Work required: Find the string "uptake" in the data, then copy every line where it is found.

Raw data:
Simulation summary

| Compound | System | Method | Remark | Lower limit of log10 of the uptake rate on Ru(0001) over that on SiO2 (150 °C) | Lower limit of log10 of the uptake rate on Ru(0001) over that on SiO2 (250 °C) | Lower limit of log10 of the uptake rate on Ru(0001) over that on SiO2 (350 °C) | Upper limit of log10 of the uptake rate on Ru(0001) over that on SiO2 (150 °C) | Upper limit of log10 of the uptake rate on Ru(0001) over that on SiO2 (250 °C) | Upper limit of log10 of the uptake rate on Ru(0001) over that on SiO2 (350 °C) |
|---|---|---|---|---|---|---|---|---|---|
| pair of bare Ru(0001) and, as its reference, amorphous SiO₂ with 4.1 OH/nm² | initial uptake of RuO4 after the inhibitor 1,2,4-triazole (100 Pa; a layer with a one-molecule gap in each cell wherever it stays), precursor pressure of 10 Pa | transition-state theory on rev-vdW-DF2//r²SCAN+rVV10 (no better than guessing on published processes) | this method missed its lab check on sticking probabilities; first steps on ideal surfaces, not a film's selectivity; one patch of a glass that a learned potential made; the limits are for a further step that takes 1 s or no time; the slab has a lower form; this approach missed its lab check on selectivity; uptake on Ru(0001) may be too high | 12.2 | 10.7 | 9.6 | 24.7 | 23.1 | 21.9 |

Result for this task:
| Compound | System | Method | Remark | Lower limit of log10 of the uptake rate on Ru(0001) over that on SiO2 (150 °C) | Lower limit of log10 of the uptake rate on Ru(0001) over that on SiO2 (250 °C) | Lower limit of log10 of the uptake rate on Ru(0001) over that on SiO2 (350 °C) | Upper limit of log10 of the uptake rate on Ru(0001) over that on SiO2 (150 °C) | Upper limit of log10 of the uptake rate on Ru(0001) over that on SiO2 (250 °C) | Upper limit of log10 of the uptake rate on Ru(0001) over that on SiO2 (350 °C) |
| pair of bare Ru(0001) and, as its reference, amorphous SiO₂ with 4.1 OH/nm² | initial uptake of RuO4 after the inhibitor 1,2,4-triazole (100 Pa; a layer with a one-molecule gap in each cell wherever it stays), precursor pressure of 10 Pa | transition-state theory on rev-vdW-DF2//r²SCAN+rVV10 (no better than guessing on published processes) | this method missed its lab check on sticking probabilities; first steps on ideal surfaces, not a film's selectivity; one patch of a glass that a learned potential made; the limits are for a further step that takes 1 s or no time; the slab has a lower form; this approach missed its lab check on selectivity; uptake on Ru(0001) may be too high | 12.2 | 10.7 | 9.6 | 24.7 | 23.1 | 21.9 |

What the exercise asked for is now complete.